| Problem description |
Having read the records, set them all down exactly as they appear.
(Beginning of Records for the exercise)
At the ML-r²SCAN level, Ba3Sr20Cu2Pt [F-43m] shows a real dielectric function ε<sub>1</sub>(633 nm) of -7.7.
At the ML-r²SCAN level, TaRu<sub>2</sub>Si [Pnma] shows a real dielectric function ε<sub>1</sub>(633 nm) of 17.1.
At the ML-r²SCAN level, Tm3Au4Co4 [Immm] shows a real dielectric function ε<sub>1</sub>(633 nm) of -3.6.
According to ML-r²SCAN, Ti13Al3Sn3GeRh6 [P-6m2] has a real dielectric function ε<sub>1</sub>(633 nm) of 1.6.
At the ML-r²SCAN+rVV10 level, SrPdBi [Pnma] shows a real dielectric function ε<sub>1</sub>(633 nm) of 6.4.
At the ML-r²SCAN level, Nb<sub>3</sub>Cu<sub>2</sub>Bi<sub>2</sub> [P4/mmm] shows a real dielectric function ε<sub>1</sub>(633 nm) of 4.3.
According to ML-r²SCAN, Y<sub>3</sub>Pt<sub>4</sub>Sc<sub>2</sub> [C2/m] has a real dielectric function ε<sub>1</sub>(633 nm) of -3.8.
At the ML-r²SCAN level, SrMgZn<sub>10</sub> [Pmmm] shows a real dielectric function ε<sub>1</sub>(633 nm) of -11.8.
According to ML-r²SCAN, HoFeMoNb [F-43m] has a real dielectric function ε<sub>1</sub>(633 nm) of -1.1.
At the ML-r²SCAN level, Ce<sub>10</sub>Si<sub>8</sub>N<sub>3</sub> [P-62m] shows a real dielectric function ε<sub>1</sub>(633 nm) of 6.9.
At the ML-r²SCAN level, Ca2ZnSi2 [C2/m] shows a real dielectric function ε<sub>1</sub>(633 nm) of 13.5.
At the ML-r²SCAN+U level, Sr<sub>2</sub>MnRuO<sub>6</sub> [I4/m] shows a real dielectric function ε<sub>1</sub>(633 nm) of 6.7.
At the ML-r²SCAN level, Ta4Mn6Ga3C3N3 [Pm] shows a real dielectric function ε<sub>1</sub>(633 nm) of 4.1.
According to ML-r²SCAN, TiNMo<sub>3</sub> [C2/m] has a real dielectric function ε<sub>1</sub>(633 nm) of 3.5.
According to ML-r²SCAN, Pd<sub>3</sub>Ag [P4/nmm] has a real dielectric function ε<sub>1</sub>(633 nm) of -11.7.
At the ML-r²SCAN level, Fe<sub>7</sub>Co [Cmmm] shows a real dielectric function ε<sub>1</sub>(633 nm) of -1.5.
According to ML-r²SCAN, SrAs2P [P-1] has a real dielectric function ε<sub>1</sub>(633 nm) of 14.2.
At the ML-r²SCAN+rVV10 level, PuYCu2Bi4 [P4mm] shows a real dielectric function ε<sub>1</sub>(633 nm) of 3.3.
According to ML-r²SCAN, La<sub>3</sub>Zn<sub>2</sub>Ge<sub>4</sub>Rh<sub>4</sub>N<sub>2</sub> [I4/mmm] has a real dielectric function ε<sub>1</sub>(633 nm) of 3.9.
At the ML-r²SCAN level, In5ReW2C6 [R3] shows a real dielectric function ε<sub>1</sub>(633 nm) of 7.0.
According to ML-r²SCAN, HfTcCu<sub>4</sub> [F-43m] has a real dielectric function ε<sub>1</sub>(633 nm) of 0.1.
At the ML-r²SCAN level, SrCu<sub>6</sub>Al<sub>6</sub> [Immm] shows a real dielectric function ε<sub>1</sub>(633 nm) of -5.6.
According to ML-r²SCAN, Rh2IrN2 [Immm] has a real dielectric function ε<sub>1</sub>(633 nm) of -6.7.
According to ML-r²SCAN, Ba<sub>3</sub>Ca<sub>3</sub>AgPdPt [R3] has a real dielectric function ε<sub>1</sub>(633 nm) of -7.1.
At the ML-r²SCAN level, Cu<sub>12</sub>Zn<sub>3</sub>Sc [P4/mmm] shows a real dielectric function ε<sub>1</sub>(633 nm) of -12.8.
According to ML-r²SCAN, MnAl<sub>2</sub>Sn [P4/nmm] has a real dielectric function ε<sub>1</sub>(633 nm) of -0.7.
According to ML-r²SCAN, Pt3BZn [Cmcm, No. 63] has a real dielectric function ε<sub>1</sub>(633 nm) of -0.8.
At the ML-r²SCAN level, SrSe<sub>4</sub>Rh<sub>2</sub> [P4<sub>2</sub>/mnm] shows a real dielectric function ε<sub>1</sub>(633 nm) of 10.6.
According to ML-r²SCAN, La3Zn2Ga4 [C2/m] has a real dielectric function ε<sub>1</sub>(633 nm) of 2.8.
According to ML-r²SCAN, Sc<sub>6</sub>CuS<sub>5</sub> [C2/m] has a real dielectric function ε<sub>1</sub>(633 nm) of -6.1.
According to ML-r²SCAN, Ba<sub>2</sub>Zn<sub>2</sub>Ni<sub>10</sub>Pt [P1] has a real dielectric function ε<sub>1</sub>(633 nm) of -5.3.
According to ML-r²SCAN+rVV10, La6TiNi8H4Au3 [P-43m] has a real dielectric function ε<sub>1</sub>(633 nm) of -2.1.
(End of Records for the exercise)
| Written answer |
At the ML-r²SCAN level, Ba3Sr20Cu2Pt [F-43m] shows a real dielectric function ε<sub>1</sub>(633 nm) of -7.7.
At the ML-r²SCAN level, TaRu<sub>2</sub>Si [Pnma] shows a real dielectric function ε<sub>1</sub>(633 nm) of 17.1.
At the ML-r²SCAN level, Tm3Au4Co4 [Immm] shows a real dielectric function ε<sub>1</sub>(633 nm) of -3.6.
According to ML-r²SCAN, Ti13Al3Sn3GeRh6 [P-6m2] has a real dielectric function ε<sub>1</sub>(633 nm) of 1.6.
At the ML-r²SCAN+rVV10 level, SrPdBi [Pnma] shows a real dielectric function ε<sub>1</sub>(633 nm) of 6.4.
At the ML-r²SCAN level, Nb<sub>3</sub>Cu<sub>2</sub>Bi<sub>2</sub> [P4/mmm] shows a real dielectric function ε<sub>1</sub>(633 nm) of 4.3.
According to ML-r²SCAN, Y<sub>3</sub>Pt<sub>4</sub>Sc<sub>2</sub> [C2/m] has a real dielectric function ε<sub>1</sub>(633 nm) of -3.8.
At the ML-r²SCAN level, SrMgZn<sub>10</sub> [Pmmm] shows a real dielectric function ε<sub>1</sub>(633 nm) of -11.8.
According to ML-r²SCAN, HoFeMoNb [F-43m] has a real dielectric function ε<sub>1</sub>(633 nm) of -1.1.
At the ML-r²SCAN level, Ce<sub>10</sub>Si<sub>8</sub>N<sub>3</sub> [P-62m] shows a real dielectric function ε<sub>1</sub>(633 nm) of 6.9.
At the ML-r²SCAN level, Ca2ZnSi2 [C2/m] shows a real dielectric function ε<sub>1</sub>(633 nm) of 13.5.
At the ML-r²SCAN+U level, Sr<sub>2</sub>MnRuO<sub>6</sub> [I4/m] shows a real dielectric function ε<sub>1</sub>(633 nm) of 6.7.
At the ML-r²SCAN level, Ta4Mn6Ga3C3N3 [Pm] shows a real dielectric function ε<sub>1</sub>(633 nm) of 4.1.
According to ML-r²SCAN, TiNMo<sub>3</sub> [C2/m] has a real dielectric function ε<sub>1</sub>(633 nm) of 3.5.
According to ML-r²SCAN, Pd<sub>3</sub>Ag [P4/nmm] has a real dielectric function ε<sub>1</sub>(633 nm) of -11.7.
At the ML-r²SCAN level, Fe<sub>7</sub>Co [Cmmm] shows a real dielectric function ε<sub>1</sub>(633 nm) of -1.5.
According to ML-r²SCAN, SrAs2P [P-1] has a real dielectric function ε<sub>1</sub>(633 nm) of 14.2.
At the ML-r²SCAN+rVV10 level, PuYCu2Bi4 [P4mm] shows a real dielectric function ε<sub>1</sub>(633 nm) of 3.3.
According to ML-r²SCAN, La<sub>3</sub>Zn<sub>2</sub>Ge<sub>4</sub>Rh<sub>4</sub>N<sub>2</sub> [I4/mmm] has a real dielectric function ε<sub>1</sub>(633 nm) of 3.9.
At the ML-r²SCAN level, In5ReW2C6 [R3] shows a real dielectric function ε<sub>1</sub>(633 nm) of 7.0.
According to ML-r²SCAN, HfTcCu<sub>4</sub> [F-43m] has a real dielectric function ε<sub>1</sub>(633 nm) of 0.1.
At the ML-r²SCAN level, SrCu<sub>6</sub>Al<sub>6</sub> [Immm] shows a real dielectric function ε<sub>1</sub>(633 nm) of -5.6.
According to ML-r²SCAN, Rh2IrN2 [Immm] has a real dielectric function ε<sub>1</sub>(633 nm) of -6.7.
According to ML-r²SCAN, Ba<sub>3</sub>Ca<sub>3</sub>AgPdPt [R3] has a real dielectric function ε<sub>1</sub>(633 nm) of -7.1.
At the ML-r²SCAN level, Cu<sub>12</sub>Zn<sub>3</sub>Sc [P4/mmm] shows a real dielectric function ε<sub>1</sub>(633 nm) of -12.8.
According to ML-r²SCAN, MnAl<sub>2</sub>Sn [P4/nmm] has a real dielectric function ε<sub>1</sub>(633 nm) of -0.7.
According to ML-r²SCAN, Pt3BZn [Cmcm, No. 63] has a real dielectric function ε<sub>1</sub>(633 nm) of -0.8.
At the ML-r²SCAN level, SrSe<sub>4</sub>Rh<sub>2</sub> [P4<sub>2</sub>/mnm] shows a real dielectric function ε<sub>1</sub>(633 nm) of 10.6.
According to ML-r²SCAN, La3Zn2Ga4 [C2/m] has a real dielectric function ε<sub>1</sub>(633 nm) of 2.8.
According to ML-r²SCAN, Sc<sub>6</sub>CuS<sub>5</sub> [C2/m] has a real dielectric function ε<sub>1</sub>(633 nm) of -6.1.
According to ML-r²SCAN, Ba<sub>2</sub>Zn<sub>2</sub>Ni<sub>10</sub>Pt [P1] has a real dielectric function ε<sub>1</sub>(633 nm) of -5.3.
According to ML-r²SCAN+rVV10, La6TiNi8H4Au3 [P-43m] has a real dielectric function ε<sub>1</sub>(633 nm) of -2.1.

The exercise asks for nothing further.